_Work instructions_. Only these lines are needed: the first line of the entries below through the line with "Ni2Au2Se5 (P2/m), relaxed", each returned exactly.

***

Relaxed crystal structures

Ni2Au2Se5 (R-3m), relaxed in r2SCAN+rVV10:
{"group": "R-3m", "cell": {"a": 3.52, "c": 49.056}, "sites": [["Ni", "6c", 0, 0, 0.1112], ["Au", "6c", 0, 0, 0.3697], ["Se", "3a", 0, 0, 0], ["Se", "6c", 0, 0, 0.1961], ["Se", "6c", 0, 0, 0.4196]]}

Ni2Au2Se5 (P2/m), relaxed in r2SCAN+rVV10:
{"group": "P2/m", "cell": {"a": 6.047, "b": 3.55, "c": 18.168, "beta": 91.82}, "sites": [["Au", "1a", 0, 0, 0], ["Au", "1e", 0.5, 0.5, 0], ["Au", "1c", 0, 0, 0.5], ["Au", "1h", 0.5, 0.5, 0.5], ["Se", "2m", 0.0018, 0, 0.1341], ["Se", "2n", 0.5014, 0.5, 0.1338], ["Ni", "2m", 0.3427, 0, 0.2016], ["Ni", "2n", 0.8419, 0.5, 0.2008], ["Se", "2m", 0.6859, 0, 0.2724], ["Se", "2n", 0.1813, 0.5, 0.2716], ["Se", "2m", 0.3196, 0, 0.424]]}

Ni2Au2Se5 (Pca21), relaxed in r2SCAN+rVV10:
{"group": "Pca2_1", "cell": {"a": 6.033, "b": 36.91, "c": 6.017}, "sites": [["Ni", "4a", 0.5001, 0.0405, 0.0026], ["Se", "4a", 0.3843, 0.0218, 0.3887], ["Se", "4a", 0.6158, 0.0591, 0.6165], ["Ni", "4a", 0.0001, 0.1213, 0.0018], ["Se", "4a", 0.3845, 0.1027, 0.116], ["Se", "4a", 0.616, 0.14, 0.8884], ["Ni", "4a", 0.5, 0.2022, 0.0046], ["Se", "4a", 0.3841, 0.1834, 0.3888], ["Se", "4a", 0.6137, 0.2207, 0.6182], ["Ni", "4a", 0, 0.2828, 0], ["Se", "4a", 0.3841, 0.2654, 0.1139], ["Se", "4a", 0.6234, 0.2998, 0.878], ["Au", "4a", 0.4962, 0.3709, 0.0228], ["Se", "4a", 0.3966, 0.3468, 0.41], ["Se", "4a", 0.6009, 0.3949, 0.6261], ["Au", "4a", 0.492, 0.448, 0.3727], ["Au", "4a", 0.4839, 0.4479, -0.0919], ["Au", "4a", 0.2532, 0.5011, 0.1441]]}

Ni2Au2Se5 (Pm), relaxed in r2SCAN+rVV10:
{"group": "Pm", "cell": {"a": 5.986, "b": 3.607, "c": 15.727, "beta": 95.8}, "sites": [["Ni", "1a", 0, 0, 0], ["Ni", "1b", 0.5309, 0.5, 0.1532], ["Ni", "1a", 0.0732, 0, 0.3123], ["Ni", "1b", 0.6244, 0.5, 0.4673], ["Se", "1b", 0.0904, 0.5, 0.8973], ["Se", "1a", 0.6149, 0, 0.939], ["Se", "1a", 0.3907, 0, 0.0558], ["Se", "1b", 0.9023, 0.5, 0.0923], ["Se", "1b", 0.1727, 0.5, 0.217], ["Se", "1a", 0.6805, 0, 0.2489], ["Se", "1a", 0.4763, 0, 0.3739], ["Se", "1b", 0.9832, 0.5, 0.4089], ["Se", "1b", 0.2703, 0.5, 0.5263], ["Se", "1a", 0.7674, 0, 0.5703], ["Au", "1b", 0.6472, 0.5, 0.6848], ["Au", "1b", 0.1476, 0.5, 0.6795], ["Au", "1a", 0.4195, 0, 0.7816], ["Au", "1a", 0.9208, 0, 0.7851]]}

Ni2Au2Se5 (P21/m), relaxed in r2SCAN+rVV10:
{"group": "P2_1/m", "cell": {"a": 6.138, "b": 3.624, "c": 33.62, "beta": 87.96}, "sites": [["Ni", "2e", 0.2661, 0.25, -0.0031], ["Se", "2e", 0.576, 0.25, 0.0405], ["Se", "2e", 0.0802, 0.75, 0.0366], ["Ni", "2e", 0.23, 0.25, 0.0771], ["Se", "2e", 0.8852, 0.25, 0.1169], ["Se", "2e", 0.3846, 0.75, 0.1179], ["Ni", "2e", 0.2064, 0.25, 0.1563], ["Ni", "2e", 0.7205, 0.75, 0.1537], ["Se", "2e", 0.5453, 0.25, 0.1903], ["Se", "2e", 0.0389, 0.75, 0.1919], ["Se", "2e", 0.1418, 0.25, 0.2728], ["Au", "2e", 0.806, 0.25, 0.3125], ["Au", "2e", 0.3075, 0.75, 0.3124], ["Se", "2e", 0.4707, 0.25, 0.3525], ["Se", "2e", 0.939, 0.75, 0.3975], ["Au", "2e", 0.6023, 0.75, 0.4376], ["Au", "2e", 0.1025, 0.25, 0.4376], ["Se", "2e", 0.2657, 0.75, 0.4777]]}

Ni2Au2Se5 (P21/m), relaxed in r2SCAN+rVV10:
{"group": "P2_1/m", "cell": {"a": 6.159, "b": 3.629, "c": 65.533, "beta": 87.56}, "sites": [["Se", "2e", 0.9153, 0.25, 0.0179], ["Se", "2e", 0.4082, 0.75, 0.0194], ["Ni", "2e", 0.7452, 0.75, 0.0363], ["Ni", "2e", 0.2311, 0.25, 0.0379], ["Se", "2e", 0.5659, 0.25, 0.0563], ["Se", "2e", 0.0627, 0.75, 0.0567], ["Ni", "2e", 0.7164, 0.75, 0.0773], ["Se", "2e", 0.369, 0.75, 0.0962], ["Se", "2e", 0.8641, 0.25, 0.0981], ["Ni", "2e", 0.2086, 0.25, 0.1152], ["Ni", "2e", 0.6759, 0.75, 0.1184], ["Se", "2e", 0.0202, 0.75, 0.1355], ["Se", "2e", 0.5157, 0.25, 0.1375], ["Ni", "2e", 0.1675, 0.25, 0.1562], ["Se", "2e", 0.8221, 0.25, 0.1767], ["Se", "2e", 0.3219, 0.75, 0.1772], ["Ni", "2e", 0.6554, 0.75, 0.1955], ["Ni", "2e", 0.1419, 0.25, 0.1968], ["Se", "2e", 0.4784, 0.25, 0.2142], ["Se", "2e", 0.973, 0.75, 0.215], ["Se", "2e", 0.0665, 0.25, 0.2563], ["Au", "2e", 0.7292, 0.25, 0.2765], ["Au", "2e", 0.231, 0.75, 0.2765], ["Se", "2e", 0.3932, 0.25, 0.297], ["Se", "2e", 0.8596, 0.75, 0.32], ["Au", "2e", 0.5217, 0.75, 0.3404], ["Au", "2e", 0.0219, 0.25, 0.3405], ["Se", "2e", 0.1841, 0.75, 0.3609], ["Se", "2e", 0.6508, 0.25, 0.3838], ["Au", "2e", 0.313, 0.25, 0.4042], ["Au", "2e", 0.813, 0.75, 0.4042], ["Se", "2e", 0.9753, 0.25, 0.4247], ["Se", "2e", 0.4421, 0.75, 0.4476], ["Au", "2e", 0.1043, 0.75, 0.4681], ["Au", "2e", 0.6043, 0.25, 0.4681], ["Se", "2e", 0.7666, 0.75, 0.4885]]}

Ni2Au2Se5 (P21/c), relaxed in r2SCAN+rVV10:
{"group": "P2_1/c", "cell": {"a": 32.47, "b": 3.647, "c": 12.284, "beta": 91.66}, "sites": [["Ni", "4e", 0.0033, 0.2499, 0.1178], ["Ni", "4e", 0.0796, 0.7491, 0.8781], ["Ni", "4e", 0.1582, 0.2483, 0.1368], ["Ni", "4e", 0.1614, 0.7492, 0.8792], ["Au", "4e", 0.2966, 0.0058, 0.56], ["Au", "4e", 0.3703, 0.5009, 0.412], ["Au", "4e", 0.3747, 0.5004, 0.7102], ["Au", "4e", 0.4481, 0.5006, 0.0628], ["Se", "4e", 0.0377, 0.2498, 0.7966], ["Se", "4e", 0.0417, 0.7497, 0.0452], ["Se", "4e", 0.1203, 0.7507, 0.7124], ["Se", "4e", 0.1217, 0.2488, 0.9617], ["Se", "4e", 0.1956, 0.7472, 0.0553], ["Se", "4e", 0.1982, 0.2493, 0.8021], ["Se", "4e", 0.2953, 0.5053, 0.4221], ["Se", "4e", 0.2996, 0.5048, 0.6977], ["Se", "4e", 0.4452, 0.0006, 0.9252], ["Se", "4e", 0.4498, 0.0006, 0.2004]]}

***

_Solved problem_.
Relaxed crystal structures

Ni2Au2Se5 (R-3m), relaxed in r2SCAN+rVV10:
{"group": "R-3m", "cell": {"a": 3.52, "c": 49.056}, "sites": [["Ni", "6c", 0, 0, 0.1112], ["Au", "6c", 0, 0, 0.3697], ["Se", "3a", 0, 0, 0], ["Se", "6c", 0, 0, 0.1961], ["Se", "6c", 0, 0, 0.4196]]}

Ni2Au2Se5 (P2/m), relaxed in r2SCAN+rVV10:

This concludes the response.